### Assigned task
Among the entries that follow, how many lines contain the string "network"? Write the number alone.
*** Opening of Input data ***
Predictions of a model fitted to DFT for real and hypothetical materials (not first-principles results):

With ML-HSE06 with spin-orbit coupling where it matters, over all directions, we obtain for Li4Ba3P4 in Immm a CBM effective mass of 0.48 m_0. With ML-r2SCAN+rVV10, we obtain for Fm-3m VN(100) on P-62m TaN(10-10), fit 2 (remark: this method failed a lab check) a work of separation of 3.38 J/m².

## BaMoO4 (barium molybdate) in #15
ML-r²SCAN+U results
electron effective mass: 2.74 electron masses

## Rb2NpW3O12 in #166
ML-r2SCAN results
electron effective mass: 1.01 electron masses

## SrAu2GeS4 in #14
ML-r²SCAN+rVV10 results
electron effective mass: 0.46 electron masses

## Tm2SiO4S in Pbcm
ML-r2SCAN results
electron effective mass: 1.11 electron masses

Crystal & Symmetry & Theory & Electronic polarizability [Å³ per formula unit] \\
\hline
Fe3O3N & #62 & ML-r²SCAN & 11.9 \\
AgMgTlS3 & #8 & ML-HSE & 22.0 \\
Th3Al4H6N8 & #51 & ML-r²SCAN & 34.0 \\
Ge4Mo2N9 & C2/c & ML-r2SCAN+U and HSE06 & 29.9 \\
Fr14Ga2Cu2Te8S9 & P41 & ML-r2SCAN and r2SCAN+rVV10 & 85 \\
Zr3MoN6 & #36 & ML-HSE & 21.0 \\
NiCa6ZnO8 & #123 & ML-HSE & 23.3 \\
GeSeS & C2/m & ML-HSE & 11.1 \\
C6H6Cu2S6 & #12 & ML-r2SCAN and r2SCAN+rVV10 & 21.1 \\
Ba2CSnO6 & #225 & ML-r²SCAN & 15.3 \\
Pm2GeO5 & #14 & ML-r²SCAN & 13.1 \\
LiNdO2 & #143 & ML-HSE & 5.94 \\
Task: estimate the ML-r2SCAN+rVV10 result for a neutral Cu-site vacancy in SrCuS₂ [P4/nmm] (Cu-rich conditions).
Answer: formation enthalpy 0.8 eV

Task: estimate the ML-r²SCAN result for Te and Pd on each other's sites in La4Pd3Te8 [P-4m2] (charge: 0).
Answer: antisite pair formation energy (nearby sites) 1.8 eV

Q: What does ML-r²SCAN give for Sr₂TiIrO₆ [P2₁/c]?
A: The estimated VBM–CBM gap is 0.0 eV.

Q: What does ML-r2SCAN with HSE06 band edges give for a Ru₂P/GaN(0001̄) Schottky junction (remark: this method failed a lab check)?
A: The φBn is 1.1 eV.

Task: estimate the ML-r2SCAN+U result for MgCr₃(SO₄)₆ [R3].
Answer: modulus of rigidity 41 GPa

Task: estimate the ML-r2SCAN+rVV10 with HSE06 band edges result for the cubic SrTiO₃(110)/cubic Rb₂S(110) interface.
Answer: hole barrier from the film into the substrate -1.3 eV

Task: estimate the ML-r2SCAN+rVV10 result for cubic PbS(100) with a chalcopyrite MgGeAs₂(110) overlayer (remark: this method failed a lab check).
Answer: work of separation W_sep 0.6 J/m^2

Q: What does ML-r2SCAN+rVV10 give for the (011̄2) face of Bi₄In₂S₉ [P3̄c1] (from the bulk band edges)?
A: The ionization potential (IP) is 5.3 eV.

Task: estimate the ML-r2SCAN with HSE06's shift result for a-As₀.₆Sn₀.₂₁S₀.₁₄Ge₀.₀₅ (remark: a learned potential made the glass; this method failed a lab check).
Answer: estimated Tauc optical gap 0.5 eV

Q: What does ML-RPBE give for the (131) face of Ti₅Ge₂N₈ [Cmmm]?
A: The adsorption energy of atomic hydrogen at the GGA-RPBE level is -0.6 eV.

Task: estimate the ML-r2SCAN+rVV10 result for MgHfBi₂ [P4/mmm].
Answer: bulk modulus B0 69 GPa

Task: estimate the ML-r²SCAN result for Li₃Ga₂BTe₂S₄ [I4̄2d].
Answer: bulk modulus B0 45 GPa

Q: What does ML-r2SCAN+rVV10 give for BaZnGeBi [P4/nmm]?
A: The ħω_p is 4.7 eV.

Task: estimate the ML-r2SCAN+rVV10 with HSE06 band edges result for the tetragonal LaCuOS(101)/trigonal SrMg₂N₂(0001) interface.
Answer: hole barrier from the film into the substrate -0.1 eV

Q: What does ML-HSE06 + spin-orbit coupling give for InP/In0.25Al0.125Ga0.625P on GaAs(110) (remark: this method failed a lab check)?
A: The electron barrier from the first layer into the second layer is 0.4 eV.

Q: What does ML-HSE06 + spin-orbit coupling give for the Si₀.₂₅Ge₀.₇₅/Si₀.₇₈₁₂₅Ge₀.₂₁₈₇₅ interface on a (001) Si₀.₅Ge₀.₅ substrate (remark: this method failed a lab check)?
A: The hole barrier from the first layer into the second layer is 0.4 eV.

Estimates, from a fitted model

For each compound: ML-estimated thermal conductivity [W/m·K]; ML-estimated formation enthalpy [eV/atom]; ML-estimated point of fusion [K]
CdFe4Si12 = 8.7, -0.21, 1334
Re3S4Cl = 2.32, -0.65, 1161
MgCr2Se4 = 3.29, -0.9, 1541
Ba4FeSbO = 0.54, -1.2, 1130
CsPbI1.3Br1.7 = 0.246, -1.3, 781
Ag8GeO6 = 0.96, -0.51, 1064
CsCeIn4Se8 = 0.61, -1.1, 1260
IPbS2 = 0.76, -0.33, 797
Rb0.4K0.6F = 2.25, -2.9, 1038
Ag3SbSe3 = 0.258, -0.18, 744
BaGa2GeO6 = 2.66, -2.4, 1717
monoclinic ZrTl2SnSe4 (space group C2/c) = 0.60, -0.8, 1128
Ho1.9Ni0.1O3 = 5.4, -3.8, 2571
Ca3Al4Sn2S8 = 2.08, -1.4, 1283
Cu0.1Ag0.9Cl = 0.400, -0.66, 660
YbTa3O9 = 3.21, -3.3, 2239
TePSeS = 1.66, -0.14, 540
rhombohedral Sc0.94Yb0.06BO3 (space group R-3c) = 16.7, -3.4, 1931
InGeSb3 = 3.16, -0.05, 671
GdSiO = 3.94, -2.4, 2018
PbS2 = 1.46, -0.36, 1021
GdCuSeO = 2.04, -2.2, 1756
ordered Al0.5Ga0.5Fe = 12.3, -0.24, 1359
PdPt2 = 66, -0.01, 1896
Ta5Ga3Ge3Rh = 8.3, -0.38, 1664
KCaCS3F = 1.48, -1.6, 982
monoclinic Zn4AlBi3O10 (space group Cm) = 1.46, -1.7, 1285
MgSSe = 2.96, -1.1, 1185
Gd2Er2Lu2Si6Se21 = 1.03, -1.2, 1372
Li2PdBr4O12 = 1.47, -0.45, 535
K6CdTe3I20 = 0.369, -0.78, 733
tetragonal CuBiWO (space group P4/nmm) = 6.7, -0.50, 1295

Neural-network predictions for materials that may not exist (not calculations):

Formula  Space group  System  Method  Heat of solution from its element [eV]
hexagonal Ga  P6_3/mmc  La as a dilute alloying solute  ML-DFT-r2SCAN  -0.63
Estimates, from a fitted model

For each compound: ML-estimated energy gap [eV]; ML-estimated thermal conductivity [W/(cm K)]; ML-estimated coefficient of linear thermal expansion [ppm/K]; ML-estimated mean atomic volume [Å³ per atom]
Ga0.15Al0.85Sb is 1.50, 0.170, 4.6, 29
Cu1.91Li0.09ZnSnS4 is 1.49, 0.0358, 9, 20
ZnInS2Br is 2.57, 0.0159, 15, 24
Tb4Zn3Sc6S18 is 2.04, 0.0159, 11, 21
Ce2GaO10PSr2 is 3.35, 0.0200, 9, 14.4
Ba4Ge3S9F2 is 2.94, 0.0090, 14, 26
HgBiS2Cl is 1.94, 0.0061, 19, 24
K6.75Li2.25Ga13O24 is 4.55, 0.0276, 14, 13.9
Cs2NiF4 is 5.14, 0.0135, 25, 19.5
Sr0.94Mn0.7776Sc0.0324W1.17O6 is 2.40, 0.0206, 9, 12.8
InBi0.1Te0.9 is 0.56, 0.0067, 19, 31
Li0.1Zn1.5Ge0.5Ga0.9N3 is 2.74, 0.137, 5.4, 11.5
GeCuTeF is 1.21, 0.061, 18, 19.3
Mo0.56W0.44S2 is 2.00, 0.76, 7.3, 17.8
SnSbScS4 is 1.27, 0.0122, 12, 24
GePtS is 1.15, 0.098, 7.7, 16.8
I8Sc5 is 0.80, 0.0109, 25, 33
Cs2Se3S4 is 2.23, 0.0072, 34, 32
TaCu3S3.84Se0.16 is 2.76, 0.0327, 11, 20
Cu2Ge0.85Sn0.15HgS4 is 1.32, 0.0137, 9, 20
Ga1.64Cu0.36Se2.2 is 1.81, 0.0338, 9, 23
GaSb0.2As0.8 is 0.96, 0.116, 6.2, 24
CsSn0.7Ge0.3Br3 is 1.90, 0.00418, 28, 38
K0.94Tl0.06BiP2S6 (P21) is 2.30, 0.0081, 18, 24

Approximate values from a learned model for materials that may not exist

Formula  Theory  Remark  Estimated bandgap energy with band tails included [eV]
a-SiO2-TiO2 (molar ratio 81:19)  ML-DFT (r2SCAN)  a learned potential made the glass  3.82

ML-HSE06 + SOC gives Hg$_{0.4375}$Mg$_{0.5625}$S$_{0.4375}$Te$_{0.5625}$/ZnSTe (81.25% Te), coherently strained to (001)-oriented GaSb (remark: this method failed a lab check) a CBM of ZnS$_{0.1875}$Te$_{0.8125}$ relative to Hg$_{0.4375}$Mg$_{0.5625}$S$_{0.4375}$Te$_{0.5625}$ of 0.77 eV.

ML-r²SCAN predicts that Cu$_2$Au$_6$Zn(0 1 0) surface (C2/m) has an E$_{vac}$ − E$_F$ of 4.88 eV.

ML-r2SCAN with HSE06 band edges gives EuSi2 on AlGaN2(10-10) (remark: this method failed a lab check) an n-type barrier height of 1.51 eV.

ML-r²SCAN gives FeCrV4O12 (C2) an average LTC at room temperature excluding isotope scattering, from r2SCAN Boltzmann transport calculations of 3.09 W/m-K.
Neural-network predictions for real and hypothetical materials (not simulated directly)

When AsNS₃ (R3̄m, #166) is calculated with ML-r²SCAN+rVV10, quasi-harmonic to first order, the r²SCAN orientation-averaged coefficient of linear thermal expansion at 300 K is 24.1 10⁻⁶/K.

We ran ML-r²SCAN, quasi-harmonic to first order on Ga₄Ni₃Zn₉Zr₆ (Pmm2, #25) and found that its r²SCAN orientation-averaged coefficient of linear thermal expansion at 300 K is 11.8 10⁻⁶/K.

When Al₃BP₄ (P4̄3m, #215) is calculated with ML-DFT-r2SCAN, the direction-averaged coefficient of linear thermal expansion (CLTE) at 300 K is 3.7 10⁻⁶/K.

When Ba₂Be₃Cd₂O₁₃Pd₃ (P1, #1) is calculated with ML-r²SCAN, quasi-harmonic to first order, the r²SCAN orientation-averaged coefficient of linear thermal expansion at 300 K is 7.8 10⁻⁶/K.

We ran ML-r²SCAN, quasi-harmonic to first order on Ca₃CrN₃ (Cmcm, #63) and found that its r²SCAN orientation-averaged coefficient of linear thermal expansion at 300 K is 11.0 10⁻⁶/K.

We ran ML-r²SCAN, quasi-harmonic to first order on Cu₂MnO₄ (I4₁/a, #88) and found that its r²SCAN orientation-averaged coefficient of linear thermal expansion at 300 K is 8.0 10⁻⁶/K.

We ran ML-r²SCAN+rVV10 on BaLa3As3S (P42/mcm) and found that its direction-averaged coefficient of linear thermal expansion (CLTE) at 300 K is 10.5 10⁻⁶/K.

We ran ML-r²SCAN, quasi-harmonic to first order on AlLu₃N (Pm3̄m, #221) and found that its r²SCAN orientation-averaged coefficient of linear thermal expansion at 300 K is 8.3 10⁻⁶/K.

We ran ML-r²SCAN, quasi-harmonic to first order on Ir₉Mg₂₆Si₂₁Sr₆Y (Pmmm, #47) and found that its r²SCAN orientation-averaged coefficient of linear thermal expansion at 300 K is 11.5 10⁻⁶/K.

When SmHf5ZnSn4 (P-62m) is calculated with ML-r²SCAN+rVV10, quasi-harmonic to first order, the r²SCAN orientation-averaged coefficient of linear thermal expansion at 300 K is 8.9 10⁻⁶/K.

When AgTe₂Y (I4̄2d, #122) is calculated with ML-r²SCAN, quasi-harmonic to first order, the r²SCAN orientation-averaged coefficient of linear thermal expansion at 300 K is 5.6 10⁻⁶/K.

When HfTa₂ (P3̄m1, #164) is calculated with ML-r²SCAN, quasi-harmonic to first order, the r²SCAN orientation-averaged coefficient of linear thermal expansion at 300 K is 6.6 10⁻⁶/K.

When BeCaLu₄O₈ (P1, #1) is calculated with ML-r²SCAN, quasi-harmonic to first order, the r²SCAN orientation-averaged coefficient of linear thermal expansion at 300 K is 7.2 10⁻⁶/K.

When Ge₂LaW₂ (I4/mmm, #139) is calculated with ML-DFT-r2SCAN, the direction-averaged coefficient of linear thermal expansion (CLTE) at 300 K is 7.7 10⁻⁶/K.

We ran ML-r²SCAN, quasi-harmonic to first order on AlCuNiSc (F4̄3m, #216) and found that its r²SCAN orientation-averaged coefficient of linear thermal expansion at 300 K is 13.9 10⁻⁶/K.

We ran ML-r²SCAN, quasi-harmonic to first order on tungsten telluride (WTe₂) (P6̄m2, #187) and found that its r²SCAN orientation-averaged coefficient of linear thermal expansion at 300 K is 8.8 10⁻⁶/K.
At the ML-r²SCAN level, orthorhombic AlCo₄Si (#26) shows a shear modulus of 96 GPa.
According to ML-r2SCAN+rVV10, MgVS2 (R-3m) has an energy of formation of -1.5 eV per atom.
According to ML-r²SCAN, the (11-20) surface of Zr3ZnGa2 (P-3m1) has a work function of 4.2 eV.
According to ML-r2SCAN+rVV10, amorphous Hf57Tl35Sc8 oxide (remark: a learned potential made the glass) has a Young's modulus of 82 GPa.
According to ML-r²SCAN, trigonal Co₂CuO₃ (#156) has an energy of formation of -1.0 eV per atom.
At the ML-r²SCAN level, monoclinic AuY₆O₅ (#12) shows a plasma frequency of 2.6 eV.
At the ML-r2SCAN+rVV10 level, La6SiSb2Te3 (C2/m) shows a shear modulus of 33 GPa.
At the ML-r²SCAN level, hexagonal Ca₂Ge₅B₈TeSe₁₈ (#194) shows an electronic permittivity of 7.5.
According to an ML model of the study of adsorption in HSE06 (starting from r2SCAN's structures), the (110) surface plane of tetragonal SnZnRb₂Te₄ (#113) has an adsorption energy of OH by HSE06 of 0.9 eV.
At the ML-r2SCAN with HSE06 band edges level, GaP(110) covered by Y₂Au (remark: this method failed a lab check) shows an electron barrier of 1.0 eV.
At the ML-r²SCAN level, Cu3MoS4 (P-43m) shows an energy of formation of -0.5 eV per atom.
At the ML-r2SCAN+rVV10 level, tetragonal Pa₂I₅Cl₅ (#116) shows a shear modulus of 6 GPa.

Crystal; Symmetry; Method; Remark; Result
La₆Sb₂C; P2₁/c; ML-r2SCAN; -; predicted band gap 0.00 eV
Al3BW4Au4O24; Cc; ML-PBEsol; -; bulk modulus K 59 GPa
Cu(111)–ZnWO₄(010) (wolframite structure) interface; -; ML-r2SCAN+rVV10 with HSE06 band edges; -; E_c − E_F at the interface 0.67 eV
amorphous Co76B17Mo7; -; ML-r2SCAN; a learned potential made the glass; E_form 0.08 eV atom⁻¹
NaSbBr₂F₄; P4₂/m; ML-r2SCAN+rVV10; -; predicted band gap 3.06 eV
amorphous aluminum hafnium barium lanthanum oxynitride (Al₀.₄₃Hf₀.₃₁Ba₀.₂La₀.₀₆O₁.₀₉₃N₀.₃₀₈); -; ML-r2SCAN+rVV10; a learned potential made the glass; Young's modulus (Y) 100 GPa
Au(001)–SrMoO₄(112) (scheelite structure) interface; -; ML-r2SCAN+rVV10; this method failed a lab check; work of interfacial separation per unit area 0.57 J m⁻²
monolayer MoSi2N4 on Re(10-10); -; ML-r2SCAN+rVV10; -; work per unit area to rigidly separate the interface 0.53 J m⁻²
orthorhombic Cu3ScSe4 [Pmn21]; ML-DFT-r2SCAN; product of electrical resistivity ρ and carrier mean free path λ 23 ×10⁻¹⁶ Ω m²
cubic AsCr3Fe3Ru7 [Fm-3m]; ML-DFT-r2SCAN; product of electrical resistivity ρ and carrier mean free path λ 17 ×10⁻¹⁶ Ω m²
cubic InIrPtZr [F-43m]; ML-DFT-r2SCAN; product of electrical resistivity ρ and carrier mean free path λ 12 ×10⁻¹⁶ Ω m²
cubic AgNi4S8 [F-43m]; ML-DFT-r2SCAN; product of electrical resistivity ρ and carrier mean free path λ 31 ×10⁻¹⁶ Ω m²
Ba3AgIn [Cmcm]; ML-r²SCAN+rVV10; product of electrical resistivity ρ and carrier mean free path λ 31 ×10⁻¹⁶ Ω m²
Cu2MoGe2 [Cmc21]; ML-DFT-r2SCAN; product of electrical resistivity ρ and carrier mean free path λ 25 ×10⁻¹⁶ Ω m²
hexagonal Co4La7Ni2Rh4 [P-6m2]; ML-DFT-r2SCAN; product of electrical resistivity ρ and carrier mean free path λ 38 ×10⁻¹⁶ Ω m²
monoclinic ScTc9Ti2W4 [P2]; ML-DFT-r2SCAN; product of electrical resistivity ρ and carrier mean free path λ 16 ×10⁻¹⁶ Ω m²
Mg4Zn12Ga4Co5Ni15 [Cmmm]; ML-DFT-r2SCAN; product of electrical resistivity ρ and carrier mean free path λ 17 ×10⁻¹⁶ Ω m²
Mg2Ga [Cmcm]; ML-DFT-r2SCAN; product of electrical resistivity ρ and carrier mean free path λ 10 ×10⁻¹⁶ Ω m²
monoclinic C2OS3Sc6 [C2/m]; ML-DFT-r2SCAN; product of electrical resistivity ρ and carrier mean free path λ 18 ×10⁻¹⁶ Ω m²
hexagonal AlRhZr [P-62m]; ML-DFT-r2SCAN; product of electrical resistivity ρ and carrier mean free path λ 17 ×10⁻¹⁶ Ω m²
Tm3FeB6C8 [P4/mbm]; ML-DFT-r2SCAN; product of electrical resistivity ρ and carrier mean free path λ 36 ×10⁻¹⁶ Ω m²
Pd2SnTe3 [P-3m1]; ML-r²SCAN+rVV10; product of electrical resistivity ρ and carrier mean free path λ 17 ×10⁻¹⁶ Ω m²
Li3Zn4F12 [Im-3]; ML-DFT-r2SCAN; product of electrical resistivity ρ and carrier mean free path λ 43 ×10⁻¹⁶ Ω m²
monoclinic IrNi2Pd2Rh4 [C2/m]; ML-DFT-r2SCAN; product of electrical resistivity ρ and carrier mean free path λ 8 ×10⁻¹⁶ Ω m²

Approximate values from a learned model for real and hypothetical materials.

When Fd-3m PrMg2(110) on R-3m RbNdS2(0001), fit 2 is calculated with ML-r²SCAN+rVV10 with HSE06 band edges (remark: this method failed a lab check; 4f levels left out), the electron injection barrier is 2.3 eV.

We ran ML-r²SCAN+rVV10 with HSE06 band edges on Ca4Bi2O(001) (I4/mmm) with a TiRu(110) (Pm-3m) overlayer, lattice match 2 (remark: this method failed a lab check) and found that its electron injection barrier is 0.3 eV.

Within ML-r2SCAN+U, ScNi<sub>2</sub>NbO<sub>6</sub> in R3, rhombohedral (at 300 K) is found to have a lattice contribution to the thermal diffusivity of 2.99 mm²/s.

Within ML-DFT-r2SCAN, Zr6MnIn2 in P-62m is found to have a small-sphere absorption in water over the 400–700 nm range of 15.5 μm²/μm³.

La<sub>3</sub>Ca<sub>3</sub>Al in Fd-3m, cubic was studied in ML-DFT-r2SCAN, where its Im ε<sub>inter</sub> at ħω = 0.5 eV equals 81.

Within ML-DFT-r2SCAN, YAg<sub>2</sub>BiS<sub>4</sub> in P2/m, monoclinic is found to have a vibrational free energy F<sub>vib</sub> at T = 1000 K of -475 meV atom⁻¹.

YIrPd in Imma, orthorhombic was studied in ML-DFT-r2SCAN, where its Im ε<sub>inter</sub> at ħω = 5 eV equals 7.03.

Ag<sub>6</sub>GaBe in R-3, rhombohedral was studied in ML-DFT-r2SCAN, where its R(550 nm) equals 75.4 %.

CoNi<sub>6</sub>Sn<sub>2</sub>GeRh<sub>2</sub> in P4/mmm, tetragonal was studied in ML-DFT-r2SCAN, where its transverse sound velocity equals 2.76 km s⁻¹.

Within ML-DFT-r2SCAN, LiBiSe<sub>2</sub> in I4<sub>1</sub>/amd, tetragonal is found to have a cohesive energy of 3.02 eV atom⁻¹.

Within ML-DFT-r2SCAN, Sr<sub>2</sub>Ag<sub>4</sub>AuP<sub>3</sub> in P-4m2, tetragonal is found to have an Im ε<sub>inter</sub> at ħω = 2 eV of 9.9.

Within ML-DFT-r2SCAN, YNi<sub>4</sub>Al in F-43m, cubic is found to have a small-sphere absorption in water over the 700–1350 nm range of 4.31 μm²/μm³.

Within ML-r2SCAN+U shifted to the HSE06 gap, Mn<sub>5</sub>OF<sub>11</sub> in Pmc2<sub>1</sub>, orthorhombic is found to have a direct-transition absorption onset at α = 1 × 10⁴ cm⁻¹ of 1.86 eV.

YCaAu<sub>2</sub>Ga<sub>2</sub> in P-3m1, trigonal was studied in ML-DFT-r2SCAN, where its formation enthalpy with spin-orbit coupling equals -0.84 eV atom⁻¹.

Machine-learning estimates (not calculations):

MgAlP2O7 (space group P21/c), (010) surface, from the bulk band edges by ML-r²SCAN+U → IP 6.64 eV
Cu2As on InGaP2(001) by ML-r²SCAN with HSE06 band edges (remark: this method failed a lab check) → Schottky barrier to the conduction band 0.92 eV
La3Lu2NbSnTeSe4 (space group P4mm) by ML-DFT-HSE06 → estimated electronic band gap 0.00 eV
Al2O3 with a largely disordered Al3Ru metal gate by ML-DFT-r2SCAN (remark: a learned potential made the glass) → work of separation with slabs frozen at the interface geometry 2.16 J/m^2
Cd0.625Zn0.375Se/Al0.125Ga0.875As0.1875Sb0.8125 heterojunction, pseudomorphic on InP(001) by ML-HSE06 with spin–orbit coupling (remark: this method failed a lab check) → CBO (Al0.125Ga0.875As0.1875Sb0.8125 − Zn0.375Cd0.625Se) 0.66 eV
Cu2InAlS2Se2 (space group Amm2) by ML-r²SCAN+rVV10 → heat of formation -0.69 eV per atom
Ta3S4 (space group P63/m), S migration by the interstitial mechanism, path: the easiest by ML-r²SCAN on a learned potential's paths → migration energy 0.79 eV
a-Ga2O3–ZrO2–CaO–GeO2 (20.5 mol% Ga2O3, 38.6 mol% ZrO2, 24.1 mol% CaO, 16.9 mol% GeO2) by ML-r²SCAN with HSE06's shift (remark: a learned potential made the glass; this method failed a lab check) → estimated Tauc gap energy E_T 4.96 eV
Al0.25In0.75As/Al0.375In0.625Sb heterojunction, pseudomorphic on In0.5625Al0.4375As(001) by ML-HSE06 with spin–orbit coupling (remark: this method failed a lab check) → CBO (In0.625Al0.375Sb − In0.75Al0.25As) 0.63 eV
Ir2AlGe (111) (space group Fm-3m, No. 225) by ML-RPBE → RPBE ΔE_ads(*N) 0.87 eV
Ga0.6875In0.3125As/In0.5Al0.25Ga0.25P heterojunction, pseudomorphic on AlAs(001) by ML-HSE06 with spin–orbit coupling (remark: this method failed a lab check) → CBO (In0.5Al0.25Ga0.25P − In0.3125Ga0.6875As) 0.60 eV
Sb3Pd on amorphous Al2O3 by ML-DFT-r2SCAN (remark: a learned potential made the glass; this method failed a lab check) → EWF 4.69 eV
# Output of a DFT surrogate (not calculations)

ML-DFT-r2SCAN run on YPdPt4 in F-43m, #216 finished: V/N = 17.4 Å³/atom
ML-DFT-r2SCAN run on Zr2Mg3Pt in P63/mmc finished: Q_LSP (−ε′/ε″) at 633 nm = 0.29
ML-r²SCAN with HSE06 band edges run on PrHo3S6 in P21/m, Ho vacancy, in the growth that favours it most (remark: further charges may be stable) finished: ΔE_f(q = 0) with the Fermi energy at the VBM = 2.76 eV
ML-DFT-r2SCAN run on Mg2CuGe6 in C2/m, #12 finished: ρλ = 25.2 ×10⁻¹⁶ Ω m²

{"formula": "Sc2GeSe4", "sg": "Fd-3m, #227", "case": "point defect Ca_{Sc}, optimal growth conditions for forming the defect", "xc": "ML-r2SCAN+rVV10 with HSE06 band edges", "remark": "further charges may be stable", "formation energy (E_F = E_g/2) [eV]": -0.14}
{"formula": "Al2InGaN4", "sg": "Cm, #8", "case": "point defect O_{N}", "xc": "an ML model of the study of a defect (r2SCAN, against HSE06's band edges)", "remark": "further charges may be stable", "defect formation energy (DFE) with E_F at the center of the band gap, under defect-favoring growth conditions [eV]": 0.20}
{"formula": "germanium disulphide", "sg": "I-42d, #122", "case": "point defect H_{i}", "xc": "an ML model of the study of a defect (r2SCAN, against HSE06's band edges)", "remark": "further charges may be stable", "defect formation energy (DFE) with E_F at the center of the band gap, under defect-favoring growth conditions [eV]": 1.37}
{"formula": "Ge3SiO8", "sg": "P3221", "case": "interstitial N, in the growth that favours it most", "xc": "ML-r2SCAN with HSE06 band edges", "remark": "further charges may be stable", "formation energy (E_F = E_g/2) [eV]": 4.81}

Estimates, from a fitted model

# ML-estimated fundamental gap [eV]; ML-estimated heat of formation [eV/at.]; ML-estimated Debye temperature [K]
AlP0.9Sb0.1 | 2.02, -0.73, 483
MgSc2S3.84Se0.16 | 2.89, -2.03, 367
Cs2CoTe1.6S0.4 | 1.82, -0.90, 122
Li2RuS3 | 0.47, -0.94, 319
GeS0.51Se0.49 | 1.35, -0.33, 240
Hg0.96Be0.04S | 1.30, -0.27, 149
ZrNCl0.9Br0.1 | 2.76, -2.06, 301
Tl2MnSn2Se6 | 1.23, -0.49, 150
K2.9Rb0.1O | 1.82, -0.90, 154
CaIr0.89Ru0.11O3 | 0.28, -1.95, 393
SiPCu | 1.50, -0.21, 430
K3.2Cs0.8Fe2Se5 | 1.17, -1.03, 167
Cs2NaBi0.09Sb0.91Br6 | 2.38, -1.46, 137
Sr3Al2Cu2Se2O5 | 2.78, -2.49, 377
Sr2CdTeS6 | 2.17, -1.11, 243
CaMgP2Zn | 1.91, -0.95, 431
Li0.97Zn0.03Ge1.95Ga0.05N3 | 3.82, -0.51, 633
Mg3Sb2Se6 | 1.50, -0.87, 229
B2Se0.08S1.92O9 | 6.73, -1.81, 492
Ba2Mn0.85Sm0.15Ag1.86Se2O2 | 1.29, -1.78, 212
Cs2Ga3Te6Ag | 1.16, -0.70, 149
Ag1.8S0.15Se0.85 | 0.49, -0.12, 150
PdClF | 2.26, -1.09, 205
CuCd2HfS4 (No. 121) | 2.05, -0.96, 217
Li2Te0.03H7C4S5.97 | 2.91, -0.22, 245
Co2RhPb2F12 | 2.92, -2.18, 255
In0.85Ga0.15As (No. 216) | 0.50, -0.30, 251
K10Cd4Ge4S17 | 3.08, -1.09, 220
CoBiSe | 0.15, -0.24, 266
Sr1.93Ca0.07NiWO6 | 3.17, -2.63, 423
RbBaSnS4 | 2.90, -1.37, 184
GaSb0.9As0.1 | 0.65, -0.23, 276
*** Close of Input data ***
### Response to the exercise
2